### EXERCISE AIM
The lines to print are the one containing "band gap 2.4 eV" and every line after it through the end of the entries below. Print them exactly and nothing else.

═══ LISTED ENTRIES ═══

crystal	space group	case	method	remark	result
MoHfN<sub>2</sub>	P-6m2	+1% equibiaxial strain in (0001)	PBE	-	V/N 11 Å³/atom
SrAl2TiO6	R32	-	SevenNet-l3i5 (machine-learned potential)	-	frequency of the lowest Γ-point optical mode (negative values denote imaginary frequencies) -316.5 cm⁻¹
ordered W<sub>0.5</sub>Mo<sub>0.5</sub>STe	P3m1	+1.5% equibiaxial strain in (0001)	HSE06@PBE	-	calculated energy band gap 0.8 eV
InSc<sub>5</sub>N<sub>6</sub>	P2/m	-	PBE	-	CBM effective mass 0.28 m_0
Hg<sub>5</sub>ZnP<sub>2</sub>BiAs	Amm2	-	LDA (VWN)	doubtful	electronic DOS in a window of about ±0.2 eV centered on the Fermi energy 0.176 states/eV per atom
ordered Sn<sub>0.25</sub>Si<sub>0.75</sub>O<sub>2</sub>	Cmmm	-	HSE06@PBE	-	calculated E<sub>g</sub> (direct) 5.390 eV
AlSc<sub>2</sub>BN<sub>4</sub>	Cm	-	MS2	-	calculated energy band gap 2.4 eV
Al<sub>3</sub>Ta<sub>3</sub>C<sub>5</sub>	P6<sub>3</sub>/mmc	-	SevenNet-0 (machine-learned potential)	-	formation energy from the elements -0.4 eV per atom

═══

### REPLY
AlSc<sub>2</sub>BN<sub>4</sub>	Cm	-	MS2	-	calculated energy band gap 2.4 eV
Al<sub>3</sub>Ta<sub>3</sub>C<sub>5</sub>	P6<sub>3</sub>/mmc	-	SevenNet-0 (machine-learned potential)	-	formation energy from the elements -0.4 eV per atom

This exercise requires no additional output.